__TASK OBJECTIVE__: Please give the number of lines in the listing that include the word "possibly", with no other words.

__DATA FOR PROCESSING__:
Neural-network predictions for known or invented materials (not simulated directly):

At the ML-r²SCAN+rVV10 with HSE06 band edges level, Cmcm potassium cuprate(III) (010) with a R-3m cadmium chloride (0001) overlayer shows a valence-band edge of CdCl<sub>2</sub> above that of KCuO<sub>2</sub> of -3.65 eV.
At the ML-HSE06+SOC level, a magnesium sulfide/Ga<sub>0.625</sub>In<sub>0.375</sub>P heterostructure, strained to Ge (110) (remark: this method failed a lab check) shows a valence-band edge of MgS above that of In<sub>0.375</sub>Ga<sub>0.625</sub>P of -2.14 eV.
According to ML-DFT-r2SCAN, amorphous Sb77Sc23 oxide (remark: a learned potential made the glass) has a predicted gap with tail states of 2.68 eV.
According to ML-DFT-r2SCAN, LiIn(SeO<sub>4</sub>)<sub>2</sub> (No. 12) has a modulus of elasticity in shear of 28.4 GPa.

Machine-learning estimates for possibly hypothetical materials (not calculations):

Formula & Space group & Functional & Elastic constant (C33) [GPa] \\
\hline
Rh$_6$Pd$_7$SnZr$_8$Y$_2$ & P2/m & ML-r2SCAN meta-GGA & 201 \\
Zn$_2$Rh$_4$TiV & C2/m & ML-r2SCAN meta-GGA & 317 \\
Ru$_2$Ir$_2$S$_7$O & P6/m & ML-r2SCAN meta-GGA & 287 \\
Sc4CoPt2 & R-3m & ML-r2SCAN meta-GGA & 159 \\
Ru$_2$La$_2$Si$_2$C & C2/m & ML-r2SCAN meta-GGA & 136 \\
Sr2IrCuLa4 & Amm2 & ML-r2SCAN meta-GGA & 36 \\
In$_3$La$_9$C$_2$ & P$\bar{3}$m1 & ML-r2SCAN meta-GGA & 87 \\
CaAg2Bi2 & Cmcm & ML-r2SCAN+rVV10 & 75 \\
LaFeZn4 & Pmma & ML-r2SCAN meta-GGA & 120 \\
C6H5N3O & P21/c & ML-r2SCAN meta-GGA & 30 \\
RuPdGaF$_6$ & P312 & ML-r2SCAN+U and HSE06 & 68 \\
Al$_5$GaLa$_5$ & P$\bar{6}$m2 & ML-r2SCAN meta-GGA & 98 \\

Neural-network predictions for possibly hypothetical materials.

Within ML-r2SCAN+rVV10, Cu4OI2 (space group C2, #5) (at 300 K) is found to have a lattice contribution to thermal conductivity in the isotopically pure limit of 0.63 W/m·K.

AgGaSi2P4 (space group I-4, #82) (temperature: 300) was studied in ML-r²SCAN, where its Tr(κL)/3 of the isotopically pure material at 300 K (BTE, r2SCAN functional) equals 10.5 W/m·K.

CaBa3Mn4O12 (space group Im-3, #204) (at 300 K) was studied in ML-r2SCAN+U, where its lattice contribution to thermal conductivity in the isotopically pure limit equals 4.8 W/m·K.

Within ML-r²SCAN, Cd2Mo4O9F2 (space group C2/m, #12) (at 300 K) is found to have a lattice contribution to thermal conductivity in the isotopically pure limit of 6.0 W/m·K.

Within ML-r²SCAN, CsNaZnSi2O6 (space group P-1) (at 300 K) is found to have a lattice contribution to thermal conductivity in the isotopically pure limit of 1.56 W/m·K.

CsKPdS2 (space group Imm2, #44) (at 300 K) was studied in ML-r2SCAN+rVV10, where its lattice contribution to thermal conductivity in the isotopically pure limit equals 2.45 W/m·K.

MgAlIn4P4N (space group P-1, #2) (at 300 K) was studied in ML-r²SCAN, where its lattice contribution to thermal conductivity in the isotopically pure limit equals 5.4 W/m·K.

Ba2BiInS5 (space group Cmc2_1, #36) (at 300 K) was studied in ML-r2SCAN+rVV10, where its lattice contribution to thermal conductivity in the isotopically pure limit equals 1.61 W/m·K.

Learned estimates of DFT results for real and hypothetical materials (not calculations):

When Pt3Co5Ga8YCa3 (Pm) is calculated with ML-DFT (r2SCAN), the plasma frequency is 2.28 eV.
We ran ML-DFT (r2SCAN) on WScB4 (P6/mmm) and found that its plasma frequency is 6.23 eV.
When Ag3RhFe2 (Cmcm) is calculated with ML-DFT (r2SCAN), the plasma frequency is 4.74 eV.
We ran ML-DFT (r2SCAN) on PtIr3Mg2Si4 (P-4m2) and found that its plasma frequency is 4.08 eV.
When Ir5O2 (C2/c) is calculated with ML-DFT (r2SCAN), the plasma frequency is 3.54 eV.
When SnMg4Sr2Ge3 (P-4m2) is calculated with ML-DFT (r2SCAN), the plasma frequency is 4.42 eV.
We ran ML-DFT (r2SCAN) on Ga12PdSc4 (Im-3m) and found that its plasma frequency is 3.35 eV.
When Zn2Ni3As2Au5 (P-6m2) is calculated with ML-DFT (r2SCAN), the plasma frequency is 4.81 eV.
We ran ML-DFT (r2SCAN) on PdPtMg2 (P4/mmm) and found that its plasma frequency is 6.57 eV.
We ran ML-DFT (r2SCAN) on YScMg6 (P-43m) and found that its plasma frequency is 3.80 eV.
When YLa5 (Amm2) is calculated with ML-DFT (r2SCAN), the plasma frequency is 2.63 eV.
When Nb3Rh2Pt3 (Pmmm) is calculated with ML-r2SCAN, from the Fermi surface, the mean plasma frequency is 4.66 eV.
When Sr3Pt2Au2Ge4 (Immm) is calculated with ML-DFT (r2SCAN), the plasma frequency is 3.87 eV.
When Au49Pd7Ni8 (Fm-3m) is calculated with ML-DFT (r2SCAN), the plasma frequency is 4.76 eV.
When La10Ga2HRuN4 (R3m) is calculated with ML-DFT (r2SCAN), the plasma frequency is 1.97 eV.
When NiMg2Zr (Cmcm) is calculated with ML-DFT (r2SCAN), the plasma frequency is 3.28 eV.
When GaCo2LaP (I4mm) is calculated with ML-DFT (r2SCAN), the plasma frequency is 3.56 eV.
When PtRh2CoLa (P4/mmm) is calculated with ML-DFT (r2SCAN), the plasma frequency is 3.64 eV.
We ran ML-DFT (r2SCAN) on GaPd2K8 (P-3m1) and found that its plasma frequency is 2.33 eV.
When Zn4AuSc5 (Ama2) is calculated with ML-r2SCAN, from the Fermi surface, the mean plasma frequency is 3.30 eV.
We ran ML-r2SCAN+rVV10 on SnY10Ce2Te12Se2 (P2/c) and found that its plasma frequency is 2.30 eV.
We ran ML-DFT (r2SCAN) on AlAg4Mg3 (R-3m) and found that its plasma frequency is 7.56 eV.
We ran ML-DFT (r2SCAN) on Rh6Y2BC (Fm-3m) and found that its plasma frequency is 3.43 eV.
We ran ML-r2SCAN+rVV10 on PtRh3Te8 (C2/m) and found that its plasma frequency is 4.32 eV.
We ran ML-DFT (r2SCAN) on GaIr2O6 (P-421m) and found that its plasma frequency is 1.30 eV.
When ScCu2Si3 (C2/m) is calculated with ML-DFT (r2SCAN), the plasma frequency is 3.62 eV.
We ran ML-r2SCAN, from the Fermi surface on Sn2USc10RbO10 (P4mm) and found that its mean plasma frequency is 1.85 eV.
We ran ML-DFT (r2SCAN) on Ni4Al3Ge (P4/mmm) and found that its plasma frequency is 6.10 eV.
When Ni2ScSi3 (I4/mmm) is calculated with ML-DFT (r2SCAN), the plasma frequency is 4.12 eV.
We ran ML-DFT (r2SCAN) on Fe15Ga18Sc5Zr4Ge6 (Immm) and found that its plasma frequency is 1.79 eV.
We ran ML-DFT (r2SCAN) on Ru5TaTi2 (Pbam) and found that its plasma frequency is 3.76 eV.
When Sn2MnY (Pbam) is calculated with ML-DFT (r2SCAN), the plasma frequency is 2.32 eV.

__ANSWER BOX__: 2